#### Problem to work on
Scanning the entries below, copy every line that contains the word "positive".
==== Records to use
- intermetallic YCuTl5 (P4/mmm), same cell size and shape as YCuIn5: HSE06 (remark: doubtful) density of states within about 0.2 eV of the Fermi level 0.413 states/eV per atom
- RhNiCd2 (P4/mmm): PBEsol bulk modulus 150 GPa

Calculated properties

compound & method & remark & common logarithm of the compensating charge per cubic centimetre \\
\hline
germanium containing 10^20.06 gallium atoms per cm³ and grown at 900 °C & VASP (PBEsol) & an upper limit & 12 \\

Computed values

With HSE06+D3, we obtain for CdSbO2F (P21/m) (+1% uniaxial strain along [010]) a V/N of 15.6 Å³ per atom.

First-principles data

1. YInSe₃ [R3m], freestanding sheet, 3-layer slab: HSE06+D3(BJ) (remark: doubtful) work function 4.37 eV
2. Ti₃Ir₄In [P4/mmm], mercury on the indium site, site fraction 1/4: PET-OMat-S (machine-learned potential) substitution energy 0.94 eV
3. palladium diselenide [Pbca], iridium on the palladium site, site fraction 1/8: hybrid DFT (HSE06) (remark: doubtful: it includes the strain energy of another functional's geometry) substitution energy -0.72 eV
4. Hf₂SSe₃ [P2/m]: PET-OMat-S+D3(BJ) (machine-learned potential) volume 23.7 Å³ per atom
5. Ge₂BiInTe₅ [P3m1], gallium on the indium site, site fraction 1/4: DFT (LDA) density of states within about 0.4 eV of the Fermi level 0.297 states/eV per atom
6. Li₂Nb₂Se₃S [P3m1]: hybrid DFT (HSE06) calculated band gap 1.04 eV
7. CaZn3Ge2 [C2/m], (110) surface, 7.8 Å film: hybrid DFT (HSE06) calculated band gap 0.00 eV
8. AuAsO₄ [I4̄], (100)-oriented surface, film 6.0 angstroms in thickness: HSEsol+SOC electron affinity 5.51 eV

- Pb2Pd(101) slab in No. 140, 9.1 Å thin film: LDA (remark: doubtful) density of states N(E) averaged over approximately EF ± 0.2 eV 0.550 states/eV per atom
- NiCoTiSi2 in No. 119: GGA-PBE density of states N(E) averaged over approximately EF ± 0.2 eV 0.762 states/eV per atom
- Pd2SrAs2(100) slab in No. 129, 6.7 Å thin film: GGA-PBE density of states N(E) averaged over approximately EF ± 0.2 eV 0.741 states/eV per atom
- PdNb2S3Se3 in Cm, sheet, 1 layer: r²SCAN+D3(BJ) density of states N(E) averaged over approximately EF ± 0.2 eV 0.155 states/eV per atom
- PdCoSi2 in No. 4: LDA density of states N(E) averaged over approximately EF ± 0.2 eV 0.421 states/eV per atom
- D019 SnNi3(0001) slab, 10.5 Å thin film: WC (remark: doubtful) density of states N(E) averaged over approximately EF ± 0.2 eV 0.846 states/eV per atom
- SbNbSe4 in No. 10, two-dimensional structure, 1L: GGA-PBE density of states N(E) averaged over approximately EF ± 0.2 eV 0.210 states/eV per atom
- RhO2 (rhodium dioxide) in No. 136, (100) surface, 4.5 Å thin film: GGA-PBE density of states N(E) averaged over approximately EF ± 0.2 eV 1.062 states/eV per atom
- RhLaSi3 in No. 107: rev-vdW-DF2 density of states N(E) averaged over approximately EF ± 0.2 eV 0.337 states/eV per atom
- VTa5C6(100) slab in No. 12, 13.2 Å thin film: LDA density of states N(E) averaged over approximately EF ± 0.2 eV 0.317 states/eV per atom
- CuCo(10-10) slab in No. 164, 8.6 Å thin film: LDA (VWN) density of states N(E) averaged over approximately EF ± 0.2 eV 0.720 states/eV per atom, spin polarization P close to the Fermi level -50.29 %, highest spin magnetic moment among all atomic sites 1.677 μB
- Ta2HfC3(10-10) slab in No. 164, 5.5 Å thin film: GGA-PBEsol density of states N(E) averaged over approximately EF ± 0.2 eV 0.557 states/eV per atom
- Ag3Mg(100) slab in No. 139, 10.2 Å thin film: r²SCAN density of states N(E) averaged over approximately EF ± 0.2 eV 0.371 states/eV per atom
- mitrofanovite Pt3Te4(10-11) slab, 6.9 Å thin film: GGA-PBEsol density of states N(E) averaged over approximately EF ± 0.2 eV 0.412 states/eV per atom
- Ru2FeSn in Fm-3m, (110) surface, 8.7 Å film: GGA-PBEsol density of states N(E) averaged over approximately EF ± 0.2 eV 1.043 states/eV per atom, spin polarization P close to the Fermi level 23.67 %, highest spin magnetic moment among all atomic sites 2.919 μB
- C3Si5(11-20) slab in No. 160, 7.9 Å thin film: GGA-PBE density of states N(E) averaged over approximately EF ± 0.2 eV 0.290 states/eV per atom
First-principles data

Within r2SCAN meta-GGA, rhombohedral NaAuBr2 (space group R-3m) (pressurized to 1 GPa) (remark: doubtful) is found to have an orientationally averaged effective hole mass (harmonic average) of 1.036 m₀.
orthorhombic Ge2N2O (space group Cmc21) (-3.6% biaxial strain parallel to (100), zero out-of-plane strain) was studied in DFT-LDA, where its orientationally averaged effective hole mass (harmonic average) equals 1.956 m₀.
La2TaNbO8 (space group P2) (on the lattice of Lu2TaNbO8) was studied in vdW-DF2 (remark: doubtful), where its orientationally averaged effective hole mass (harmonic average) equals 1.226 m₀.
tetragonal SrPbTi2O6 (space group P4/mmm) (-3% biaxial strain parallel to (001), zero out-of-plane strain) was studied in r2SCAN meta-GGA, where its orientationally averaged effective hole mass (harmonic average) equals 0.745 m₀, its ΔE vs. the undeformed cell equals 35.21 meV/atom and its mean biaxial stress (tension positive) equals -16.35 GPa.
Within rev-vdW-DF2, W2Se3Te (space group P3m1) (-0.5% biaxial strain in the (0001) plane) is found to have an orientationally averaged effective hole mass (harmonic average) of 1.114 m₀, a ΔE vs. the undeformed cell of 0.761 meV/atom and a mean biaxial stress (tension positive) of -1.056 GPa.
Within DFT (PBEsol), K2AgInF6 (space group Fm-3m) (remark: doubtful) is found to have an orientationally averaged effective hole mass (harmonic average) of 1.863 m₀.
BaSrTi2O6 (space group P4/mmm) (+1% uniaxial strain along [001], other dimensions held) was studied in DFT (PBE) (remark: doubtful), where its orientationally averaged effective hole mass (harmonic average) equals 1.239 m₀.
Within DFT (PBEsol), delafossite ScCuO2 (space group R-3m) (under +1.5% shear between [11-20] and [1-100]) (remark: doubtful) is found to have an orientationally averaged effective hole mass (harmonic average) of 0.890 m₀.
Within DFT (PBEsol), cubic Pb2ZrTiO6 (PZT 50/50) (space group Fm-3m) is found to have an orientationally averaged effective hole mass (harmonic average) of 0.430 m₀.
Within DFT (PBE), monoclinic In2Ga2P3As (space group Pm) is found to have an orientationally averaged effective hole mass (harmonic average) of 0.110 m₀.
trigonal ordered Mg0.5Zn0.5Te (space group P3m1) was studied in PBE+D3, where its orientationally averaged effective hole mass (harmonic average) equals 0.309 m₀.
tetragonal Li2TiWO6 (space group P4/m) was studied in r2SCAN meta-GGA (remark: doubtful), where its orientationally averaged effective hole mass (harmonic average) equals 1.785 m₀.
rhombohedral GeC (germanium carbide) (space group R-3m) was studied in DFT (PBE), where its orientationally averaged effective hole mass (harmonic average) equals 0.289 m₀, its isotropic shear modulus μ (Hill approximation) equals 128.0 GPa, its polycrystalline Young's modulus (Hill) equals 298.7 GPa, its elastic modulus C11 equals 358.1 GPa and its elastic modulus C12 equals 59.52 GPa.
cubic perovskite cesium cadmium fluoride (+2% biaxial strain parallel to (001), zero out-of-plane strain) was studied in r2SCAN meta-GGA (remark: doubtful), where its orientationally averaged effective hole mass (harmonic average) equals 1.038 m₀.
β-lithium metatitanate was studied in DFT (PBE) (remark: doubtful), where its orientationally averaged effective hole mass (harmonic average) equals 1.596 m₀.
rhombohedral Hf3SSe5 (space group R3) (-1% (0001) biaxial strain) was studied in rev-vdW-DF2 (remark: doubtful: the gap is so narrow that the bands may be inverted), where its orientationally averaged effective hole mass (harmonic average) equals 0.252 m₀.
========
#### Expected answer
tetragonal SrPbTi2O6 (space group P4/mmm) (-3% biaxial strain parallel to (001), zero out-of-plane strain) was studied in r2SCAN meta-GGA, where its orientationally averaged effective hole mass (harmonic average) equals 0.745 m₀, its ΔE vs. the undeformed cell equals 35.21 meV/atom and its mean biaxial stress (tension positive) equals -16.35 GPa.
Within rev-vdW-DF2, W2Se3Te (space group P3m1) (-0.5% biaxial strain in the (0001) plane) is found to have an orientationally averaged effective hole mass (harmonic average) of 1.114 m₀, a ΔE vs. the undeformed cell of 0.761 meV/atom and a mean biaxial stress (tension positive) of -1.056 GPa.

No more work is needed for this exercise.